• **WHAT TO PRODUCE**
Using the material that follows, output exactly the lines from the one containing "S 5.508 9.58 -5.934" through the one containing "Zr 3.673 4.284 -1.589", with both ends kept.

+--

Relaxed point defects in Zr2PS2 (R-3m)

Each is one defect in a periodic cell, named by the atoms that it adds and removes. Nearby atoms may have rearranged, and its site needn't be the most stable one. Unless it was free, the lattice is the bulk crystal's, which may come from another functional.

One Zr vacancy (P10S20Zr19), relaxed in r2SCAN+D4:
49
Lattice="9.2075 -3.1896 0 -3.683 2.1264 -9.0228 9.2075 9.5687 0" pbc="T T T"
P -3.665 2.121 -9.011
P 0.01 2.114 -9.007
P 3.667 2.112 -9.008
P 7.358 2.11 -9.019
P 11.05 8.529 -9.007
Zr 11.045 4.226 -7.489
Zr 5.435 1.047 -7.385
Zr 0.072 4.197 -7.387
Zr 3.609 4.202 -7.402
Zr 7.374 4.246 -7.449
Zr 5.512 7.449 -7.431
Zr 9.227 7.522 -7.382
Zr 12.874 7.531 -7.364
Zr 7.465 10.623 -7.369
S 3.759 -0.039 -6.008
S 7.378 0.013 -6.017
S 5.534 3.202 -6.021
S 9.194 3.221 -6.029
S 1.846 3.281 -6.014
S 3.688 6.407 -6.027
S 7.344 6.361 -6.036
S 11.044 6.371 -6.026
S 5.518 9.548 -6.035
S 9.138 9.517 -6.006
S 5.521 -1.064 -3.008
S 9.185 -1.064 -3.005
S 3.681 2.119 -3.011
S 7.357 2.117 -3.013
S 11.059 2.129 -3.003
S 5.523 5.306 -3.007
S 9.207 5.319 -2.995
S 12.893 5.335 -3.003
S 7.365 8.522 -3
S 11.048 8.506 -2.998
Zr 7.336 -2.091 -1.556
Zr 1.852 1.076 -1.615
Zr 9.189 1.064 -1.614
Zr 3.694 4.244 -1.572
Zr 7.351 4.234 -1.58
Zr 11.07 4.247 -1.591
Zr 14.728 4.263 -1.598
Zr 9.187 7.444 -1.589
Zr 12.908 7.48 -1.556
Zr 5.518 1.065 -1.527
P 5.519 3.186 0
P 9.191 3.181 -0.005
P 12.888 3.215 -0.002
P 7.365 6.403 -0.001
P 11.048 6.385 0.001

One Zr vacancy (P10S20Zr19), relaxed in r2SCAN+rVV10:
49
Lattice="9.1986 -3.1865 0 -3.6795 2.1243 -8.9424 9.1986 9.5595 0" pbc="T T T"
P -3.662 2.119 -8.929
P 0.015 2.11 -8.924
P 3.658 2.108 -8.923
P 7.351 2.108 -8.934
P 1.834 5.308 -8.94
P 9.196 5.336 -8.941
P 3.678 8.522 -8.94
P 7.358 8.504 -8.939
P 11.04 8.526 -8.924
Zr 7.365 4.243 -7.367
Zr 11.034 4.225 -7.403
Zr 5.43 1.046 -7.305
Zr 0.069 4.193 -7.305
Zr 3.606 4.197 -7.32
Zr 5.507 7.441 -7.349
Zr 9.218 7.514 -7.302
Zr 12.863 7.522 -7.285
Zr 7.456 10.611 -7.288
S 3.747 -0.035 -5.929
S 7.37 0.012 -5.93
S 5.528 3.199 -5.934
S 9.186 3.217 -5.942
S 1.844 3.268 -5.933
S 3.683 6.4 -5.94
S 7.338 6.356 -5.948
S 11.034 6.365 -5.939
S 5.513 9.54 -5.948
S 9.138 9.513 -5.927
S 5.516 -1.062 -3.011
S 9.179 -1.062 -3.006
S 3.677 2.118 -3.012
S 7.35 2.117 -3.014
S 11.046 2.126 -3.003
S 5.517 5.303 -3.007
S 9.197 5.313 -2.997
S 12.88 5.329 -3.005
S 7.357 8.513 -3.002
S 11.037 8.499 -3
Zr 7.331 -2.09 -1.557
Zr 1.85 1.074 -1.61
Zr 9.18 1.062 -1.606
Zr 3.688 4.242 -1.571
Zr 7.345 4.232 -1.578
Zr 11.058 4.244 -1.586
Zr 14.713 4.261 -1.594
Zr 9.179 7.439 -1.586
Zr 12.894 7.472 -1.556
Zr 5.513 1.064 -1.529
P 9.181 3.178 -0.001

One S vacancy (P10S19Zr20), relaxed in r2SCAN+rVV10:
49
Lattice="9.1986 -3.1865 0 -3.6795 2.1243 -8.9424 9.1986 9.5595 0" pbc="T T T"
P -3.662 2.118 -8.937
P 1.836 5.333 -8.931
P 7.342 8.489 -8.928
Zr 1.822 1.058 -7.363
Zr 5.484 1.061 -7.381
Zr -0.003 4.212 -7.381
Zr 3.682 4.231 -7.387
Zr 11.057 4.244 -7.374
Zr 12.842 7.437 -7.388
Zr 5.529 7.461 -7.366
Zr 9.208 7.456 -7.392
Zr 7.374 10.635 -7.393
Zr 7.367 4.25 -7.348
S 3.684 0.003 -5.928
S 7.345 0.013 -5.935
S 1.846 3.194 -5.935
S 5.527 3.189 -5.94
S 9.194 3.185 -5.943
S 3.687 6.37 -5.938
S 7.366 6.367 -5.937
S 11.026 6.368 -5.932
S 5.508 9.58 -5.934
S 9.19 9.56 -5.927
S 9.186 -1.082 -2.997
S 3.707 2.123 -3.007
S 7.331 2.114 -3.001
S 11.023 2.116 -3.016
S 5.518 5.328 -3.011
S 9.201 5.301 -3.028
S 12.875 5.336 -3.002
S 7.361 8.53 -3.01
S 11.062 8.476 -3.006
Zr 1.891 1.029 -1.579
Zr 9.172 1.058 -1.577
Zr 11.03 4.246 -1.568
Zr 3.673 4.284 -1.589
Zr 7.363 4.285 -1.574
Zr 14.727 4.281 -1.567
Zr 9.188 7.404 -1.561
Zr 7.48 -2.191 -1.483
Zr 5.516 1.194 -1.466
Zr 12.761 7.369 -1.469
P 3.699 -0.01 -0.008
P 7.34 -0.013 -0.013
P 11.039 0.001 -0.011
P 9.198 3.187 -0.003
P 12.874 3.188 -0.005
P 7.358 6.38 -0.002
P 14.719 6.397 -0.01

+--

• **FINAL ANSWER**
S 5.508 9.58 -5.934
S 9.19 9.56 -5.927
S 9.186 -1.082 -2.997
S 3.707 2.123 -3.007
S 7.331 2.114 -3.001
S 11.023 2.116 -3.016
S 5.518 5.328 -3.011
S 9.201 5.301 -3.028
S 12.875 5.336 -3.002
S 7.361 8.53 -3.01
S 11.062 8.476 -3.006
Zr 1.891 1.029 -1.579
Zr 9.172 1.058 -1.577
Zr 11.03 4.246 -1.568
Zr 3.673 4.284 -1.589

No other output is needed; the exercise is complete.